[Work instruction]
Which of the lines below contain the string "substitution"? Copy each one.

[Collected data]
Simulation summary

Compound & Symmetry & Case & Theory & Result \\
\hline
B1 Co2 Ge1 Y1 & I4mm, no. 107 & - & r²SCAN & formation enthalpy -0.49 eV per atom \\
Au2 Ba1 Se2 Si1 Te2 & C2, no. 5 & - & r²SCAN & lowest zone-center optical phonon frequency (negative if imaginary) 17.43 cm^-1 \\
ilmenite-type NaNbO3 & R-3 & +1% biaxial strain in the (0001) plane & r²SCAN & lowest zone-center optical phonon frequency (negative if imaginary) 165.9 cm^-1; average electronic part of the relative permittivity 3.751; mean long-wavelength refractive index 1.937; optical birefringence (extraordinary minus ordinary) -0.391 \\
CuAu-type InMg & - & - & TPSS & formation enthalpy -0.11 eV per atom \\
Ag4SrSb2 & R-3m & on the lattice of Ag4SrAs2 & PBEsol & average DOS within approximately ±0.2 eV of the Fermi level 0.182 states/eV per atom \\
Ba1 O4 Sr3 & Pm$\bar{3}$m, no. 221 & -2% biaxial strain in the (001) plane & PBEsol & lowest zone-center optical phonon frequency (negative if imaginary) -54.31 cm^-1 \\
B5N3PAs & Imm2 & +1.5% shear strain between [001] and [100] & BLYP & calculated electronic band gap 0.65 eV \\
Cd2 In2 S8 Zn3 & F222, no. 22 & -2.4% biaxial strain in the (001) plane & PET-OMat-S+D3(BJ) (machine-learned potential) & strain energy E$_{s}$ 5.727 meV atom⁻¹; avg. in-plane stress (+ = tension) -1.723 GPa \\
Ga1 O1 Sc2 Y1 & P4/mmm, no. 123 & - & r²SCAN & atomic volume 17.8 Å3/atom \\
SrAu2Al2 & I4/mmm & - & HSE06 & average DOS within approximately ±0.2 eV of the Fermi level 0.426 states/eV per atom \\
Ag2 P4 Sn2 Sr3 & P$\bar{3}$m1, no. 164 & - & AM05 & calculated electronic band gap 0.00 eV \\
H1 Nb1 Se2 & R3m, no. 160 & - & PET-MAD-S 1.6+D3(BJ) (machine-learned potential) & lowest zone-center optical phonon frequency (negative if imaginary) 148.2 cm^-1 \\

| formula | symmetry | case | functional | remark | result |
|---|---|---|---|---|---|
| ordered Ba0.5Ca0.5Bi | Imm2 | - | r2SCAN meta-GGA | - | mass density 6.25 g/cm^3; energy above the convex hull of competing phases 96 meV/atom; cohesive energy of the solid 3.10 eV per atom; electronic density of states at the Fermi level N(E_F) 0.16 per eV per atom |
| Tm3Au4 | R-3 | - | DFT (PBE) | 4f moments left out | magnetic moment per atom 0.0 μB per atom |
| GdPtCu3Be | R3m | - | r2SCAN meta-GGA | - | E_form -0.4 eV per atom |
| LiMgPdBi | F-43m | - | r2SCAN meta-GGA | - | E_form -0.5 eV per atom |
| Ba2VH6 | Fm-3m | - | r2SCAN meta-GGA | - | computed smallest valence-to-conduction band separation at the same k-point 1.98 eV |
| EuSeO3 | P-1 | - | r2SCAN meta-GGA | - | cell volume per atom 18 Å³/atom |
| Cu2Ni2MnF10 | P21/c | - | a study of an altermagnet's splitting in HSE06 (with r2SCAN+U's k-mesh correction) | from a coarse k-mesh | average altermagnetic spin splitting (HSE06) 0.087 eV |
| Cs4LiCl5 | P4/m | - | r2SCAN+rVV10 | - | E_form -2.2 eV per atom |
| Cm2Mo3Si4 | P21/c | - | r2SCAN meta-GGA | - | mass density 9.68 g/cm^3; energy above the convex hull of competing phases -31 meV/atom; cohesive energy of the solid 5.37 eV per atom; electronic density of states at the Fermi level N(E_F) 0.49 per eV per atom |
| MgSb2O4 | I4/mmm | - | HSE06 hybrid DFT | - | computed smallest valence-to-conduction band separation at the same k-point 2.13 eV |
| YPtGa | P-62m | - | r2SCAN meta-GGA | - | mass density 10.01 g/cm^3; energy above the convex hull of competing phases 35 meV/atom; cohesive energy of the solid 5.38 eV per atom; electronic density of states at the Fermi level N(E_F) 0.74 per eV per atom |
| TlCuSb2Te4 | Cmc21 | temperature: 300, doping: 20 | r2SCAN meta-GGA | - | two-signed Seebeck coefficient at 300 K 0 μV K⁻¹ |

---

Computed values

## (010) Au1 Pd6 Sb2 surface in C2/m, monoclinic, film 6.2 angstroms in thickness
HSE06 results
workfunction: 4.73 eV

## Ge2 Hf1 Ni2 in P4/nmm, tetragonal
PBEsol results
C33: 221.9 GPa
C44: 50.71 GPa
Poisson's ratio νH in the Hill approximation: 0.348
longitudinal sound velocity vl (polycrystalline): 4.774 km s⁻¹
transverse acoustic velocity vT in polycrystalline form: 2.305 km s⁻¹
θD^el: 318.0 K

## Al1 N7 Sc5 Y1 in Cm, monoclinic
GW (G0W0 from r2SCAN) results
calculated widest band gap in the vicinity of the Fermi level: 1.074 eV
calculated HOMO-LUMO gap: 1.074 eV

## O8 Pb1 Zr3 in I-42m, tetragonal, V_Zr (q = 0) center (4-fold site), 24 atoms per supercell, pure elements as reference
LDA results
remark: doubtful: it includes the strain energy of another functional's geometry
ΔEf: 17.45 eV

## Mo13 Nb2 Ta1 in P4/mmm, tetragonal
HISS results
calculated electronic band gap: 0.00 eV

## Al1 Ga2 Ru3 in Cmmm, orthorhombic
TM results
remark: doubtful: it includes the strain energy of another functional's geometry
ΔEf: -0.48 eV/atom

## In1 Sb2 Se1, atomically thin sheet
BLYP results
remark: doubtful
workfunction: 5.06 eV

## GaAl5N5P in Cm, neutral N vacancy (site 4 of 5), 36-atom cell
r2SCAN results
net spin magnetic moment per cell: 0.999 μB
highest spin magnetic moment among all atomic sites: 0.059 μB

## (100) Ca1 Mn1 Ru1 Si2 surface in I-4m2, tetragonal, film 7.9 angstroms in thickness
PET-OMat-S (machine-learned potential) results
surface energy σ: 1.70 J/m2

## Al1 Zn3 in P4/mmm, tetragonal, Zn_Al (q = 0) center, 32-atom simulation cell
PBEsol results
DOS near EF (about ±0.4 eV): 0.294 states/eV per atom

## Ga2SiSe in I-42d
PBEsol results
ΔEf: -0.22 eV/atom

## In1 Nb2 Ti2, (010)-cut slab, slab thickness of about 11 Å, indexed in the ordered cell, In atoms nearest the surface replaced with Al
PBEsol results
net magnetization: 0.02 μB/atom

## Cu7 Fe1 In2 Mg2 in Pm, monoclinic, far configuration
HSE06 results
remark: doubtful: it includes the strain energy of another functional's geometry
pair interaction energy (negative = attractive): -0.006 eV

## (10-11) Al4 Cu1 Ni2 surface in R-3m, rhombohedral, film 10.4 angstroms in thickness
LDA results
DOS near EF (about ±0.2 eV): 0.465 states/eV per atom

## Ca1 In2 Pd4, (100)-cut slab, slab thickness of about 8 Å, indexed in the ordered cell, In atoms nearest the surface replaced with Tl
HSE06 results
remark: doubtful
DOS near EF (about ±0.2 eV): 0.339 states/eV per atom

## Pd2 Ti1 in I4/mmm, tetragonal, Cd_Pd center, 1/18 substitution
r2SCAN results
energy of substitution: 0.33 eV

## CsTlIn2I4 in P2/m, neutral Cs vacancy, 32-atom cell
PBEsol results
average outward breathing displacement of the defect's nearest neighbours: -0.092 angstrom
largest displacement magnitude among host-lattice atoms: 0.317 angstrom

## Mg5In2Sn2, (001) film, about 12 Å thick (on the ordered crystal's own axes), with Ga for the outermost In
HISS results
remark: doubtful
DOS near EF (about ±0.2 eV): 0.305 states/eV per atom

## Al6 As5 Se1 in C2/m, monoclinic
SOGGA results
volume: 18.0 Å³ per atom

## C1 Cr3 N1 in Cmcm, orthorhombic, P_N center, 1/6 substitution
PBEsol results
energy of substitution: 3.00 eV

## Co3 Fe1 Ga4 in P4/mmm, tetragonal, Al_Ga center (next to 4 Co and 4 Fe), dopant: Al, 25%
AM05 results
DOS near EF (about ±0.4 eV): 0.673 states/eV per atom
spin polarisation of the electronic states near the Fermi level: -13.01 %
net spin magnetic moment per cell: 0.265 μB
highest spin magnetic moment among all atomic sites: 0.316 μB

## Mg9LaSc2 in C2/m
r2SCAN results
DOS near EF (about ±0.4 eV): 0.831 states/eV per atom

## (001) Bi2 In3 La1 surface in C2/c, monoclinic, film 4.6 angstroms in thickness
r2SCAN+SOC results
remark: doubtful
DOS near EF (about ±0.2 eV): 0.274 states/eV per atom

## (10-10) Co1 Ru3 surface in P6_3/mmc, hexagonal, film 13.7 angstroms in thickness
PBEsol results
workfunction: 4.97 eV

[Your response]
## Pd2 Ti1 in I4/mmm, tetragonal, Cd_Pd center, 1/18 substitution
energy of substitution: 0.33 eV
## C1 Cr3 N1 in Cmcm, orthorhombic, P_N center, 1/6 substitution
energy of substitution: 3.00 eV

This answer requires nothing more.